[What this task involves] Go through the records line by line from the top and repeat each one exactly, ending with the line that contains "energy for Be_Hf(-2)".
Start of Input data
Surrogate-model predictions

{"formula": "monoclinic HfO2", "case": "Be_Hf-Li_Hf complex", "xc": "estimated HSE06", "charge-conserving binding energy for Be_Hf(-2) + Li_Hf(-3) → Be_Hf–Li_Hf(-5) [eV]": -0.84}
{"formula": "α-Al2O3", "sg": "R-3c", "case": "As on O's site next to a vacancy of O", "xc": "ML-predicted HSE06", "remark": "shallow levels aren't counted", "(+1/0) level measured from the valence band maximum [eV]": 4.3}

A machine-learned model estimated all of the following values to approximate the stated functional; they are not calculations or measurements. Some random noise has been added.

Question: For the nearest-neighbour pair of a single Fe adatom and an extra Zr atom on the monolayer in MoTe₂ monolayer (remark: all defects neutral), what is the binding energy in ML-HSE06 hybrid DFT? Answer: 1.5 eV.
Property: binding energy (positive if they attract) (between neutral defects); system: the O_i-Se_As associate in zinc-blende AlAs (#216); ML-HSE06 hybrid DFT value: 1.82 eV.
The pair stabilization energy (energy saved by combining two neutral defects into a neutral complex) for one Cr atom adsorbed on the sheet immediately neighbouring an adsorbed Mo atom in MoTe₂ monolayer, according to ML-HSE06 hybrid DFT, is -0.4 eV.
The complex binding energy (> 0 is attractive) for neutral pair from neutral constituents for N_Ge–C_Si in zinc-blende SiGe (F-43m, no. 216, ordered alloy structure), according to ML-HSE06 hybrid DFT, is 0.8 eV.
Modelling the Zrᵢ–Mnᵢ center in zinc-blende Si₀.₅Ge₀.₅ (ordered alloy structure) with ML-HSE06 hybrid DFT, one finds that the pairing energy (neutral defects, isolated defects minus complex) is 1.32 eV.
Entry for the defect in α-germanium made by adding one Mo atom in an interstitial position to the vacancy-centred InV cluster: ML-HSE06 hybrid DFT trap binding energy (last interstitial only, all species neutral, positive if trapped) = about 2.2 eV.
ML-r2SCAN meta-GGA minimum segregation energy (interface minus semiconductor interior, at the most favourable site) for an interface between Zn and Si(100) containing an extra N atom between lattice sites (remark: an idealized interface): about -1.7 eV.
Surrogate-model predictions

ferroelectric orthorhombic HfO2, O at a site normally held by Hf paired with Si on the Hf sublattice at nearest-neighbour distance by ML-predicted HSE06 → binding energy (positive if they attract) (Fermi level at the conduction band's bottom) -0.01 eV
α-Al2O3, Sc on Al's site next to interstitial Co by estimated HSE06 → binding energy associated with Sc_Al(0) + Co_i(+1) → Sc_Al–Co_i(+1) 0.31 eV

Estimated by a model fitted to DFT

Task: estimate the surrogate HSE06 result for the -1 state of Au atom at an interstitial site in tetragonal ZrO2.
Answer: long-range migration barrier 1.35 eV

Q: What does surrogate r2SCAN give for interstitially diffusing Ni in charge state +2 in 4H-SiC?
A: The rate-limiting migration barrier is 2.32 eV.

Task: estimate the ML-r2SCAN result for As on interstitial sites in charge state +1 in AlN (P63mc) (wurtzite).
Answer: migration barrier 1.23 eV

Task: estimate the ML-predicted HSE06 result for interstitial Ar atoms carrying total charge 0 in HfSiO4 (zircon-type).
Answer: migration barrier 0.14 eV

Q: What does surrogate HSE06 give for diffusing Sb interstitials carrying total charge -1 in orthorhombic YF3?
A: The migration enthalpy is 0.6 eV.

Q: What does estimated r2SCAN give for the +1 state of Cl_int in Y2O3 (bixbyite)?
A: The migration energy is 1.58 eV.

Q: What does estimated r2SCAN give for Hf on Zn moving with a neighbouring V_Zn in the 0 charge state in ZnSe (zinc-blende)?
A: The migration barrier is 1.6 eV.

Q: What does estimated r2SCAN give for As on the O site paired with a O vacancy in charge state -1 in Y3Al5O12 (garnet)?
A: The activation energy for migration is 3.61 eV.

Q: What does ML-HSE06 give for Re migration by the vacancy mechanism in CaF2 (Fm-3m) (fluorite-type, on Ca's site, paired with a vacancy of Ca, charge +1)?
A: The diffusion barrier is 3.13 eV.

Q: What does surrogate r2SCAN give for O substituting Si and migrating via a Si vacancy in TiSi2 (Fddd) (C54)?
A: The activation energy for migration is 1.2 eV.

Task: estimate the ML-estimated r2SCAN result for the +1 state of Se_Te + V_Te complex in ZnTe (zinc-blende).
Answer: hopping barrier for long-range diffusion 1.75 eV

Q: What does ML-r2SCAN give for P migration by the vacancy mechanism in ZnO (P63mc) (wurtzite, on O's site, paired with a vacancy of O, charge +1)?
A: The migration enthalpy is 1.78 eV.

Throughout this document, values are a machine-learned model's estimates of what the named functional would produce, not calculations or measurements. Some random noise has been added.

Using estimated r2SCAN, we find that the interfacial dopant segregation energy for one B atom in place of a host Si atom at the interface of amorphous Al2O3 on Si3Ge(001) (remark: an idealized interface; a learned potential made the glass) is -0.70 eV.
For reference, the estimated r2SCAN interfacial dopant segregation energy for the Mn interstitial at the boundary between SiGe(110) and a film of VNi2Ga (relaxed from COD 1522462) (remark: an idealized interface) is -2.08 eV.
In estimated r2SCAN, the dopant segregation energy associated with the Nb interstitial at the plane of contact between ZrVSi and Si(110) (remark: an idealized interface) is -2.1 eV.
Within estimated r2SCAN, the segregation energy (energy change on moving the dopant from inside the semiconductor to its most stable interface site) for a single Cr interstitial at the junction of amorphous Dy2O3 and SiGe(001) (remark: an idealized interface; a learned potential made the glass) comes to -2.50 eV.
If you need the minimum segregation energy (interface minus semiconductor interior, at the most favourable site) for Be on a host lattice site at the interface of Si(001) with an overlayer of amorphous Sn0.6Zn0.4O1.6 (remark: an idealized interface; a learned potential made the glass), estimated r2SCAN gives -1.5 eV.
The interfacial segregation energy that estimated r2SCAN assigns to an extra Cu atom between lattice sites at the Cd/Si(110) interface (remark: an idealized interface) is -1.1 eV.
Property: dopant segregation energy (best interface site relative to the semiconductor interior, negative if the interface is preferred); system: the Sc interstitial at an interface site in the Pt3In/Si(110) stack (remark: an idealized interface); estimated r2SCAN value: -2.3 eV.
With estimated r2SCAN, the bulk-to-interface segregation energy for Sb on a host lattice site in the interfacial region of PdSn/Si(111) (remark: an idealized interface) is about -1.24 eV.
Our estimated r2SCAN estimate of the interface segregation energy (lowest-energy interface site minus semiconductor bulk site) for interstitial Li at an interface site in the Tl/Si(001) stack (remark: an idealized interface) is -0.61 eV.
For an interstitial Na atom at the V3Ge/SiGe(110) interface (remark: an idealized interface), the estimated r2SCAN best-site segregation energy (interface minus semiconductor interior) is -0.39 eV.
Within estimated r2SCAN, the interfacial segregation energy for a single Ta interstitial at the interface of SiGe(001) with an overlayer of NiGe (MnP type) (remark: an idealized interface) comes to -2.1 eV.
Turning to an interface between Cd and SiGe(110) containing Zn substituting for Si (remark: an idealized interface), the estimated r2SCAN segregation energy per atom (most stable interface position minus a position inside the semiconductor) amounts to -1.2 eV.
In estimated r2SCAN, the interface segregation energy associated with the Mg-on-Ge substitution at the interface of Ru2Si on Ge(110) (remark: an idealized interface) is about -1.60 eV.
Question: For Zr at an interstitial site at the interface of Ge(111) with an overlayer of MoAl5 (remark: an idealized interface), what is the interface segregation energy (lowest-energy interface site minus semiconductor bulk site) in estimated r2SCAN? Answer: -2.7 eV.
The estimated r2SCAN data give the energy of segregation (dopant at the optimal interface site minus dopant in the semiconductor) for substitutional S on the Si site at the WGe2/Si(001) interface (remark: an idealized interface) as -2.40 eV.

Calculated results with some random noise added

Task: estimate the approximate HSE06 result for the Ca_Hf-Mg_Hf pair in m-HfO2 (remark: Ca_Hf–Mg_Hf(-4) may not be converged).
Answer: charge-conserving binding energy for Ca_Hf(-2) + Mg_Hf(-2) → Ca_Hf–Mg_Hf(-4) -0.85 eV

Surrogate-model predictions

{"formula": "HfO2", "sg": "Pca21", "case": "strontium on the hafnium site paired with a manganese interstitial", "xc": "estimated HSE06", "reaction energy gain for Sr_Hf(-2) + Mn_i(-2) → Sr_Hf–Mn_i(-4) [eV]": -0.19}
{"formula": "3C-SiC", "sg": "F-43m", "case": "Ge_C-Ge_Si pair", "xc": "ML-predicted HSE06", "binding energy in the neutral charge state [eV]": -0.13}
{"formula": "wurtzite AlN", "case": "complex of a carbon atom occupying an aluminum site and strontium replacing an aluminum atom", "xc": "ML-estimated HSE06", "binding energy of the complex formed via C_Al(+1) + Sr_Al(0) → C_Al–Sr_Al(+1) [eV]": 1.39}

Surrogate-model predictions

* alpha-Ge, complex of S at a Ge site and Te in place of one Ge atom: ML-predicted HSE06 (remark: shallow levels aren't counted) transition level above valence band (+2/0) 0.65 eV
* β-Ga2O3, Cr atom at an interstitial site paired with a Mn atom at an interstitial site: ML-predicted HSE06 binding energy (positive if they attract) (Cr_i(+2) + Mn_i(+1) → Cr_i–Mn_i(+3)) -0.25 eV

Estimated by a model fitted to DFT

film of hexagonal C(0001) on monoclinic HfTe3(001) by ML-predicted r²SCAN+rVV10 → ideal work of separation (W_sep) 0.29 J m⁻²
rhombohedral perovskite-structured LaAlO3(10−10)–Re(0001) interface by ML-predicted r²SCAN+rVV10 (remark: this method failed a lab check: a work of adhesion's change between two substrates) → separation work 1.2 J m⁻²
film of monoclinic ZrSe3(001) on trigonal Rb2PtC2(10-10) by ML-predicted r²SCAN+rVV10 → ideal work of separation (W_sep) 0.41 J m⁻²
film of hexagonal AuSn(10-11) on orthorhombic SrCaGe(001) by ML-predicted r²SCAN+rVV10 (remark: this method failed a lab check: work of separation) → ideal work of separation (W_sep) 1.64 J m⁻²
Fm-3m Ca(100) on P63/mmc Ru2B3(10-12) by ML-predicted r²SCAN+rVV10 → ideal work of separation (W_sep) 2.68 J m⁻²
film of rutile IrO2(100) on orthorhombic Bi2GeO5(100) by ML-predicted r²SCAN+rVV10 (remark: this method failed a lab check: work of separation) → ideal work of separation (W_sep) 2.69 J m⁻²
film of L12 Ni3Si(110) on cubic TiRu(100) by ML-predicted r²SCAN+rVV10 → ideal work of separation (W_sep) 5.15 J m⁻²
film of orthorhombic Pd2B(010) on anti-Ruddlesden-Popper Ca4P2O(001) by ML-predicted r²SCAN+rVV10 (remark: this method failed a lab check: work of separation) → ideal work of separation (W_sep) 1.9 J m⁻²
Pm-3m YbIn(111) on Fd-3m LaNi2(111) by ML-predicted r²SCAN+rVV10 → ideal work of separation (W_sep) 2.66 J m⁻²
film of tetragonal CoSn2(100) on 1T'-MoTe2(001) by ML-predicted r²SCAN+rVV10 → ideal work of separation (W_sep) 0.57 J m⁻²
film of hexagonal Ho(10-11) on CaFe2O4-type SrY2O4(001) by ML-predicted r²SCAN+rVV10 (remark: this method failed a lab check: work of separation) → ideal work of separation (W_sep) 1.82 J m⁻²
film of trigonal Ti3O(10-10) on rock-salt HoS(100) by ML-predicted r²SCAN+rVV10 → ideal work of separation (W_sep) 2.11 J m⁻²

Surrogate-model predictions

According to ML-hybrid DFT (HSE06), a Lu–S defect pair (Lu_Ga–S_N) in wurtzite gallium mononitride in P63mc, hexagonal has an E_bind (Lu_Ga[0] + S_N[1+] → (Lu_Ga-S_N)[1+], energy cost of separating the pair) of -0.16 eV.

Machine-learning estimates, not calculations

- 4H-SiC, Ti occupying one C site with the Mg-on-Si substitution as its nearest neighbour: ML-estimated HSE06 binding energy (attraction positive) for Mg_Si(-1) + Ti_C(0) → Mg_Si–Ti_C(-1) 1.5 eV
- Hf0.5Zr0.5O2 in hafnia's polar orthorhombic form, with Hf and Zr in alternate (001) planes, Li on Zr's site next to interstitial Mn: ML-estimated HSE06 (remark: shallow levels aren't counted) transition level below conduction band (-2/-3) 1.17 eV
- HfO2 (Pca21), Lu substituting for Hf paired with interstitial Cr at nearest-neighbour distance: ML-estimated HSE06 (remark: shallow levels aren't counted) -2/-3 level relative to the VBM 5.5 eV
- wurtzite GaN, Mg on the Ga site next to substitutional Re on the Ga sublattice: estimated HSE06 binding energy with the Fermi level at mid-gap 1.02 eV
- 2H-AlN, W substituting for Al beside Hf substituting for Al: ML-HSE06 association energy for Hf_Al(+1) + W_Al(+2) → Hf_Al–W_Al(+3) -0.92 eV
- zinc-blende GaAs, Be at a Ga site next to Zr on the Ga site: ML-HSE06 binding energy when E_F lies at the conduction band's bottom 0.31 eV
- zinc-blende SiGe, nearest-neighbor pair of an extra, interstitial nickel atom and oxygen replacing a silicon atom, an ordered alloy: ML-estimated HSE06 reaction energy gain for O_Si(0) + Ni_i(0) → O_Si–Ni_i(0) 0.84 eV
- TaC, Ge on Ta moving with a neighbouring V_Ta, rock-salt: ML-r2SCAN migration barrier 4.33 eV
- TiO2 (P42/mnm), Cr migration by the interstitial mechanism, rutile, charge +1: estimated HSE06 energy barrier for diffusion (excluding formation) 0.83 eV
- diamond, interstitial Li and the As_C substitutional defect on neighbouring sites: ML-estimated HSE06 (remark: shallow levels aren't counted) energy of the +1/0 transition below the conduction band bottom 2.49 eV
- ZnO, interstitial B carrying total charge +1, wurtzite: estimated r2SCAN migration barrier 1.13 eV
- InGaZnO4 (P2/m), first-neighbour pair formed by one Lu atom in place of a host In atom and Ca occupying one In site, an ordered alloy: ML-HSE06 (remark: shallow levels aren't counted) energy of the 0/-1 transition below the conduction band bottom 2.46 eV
End of Input data
[Exercise answer]
Surrogate-model predictions

{"formula": "monoclinic HfO2", "case": "Be_Hf-Li_Hf complex", "xc": "estimated HSE06", "charge-conserving binding energy for Be_Hf(-2) + Li_Hf(-3) → Be_Hf–Li_Hf(-5) [eV]": -0.84}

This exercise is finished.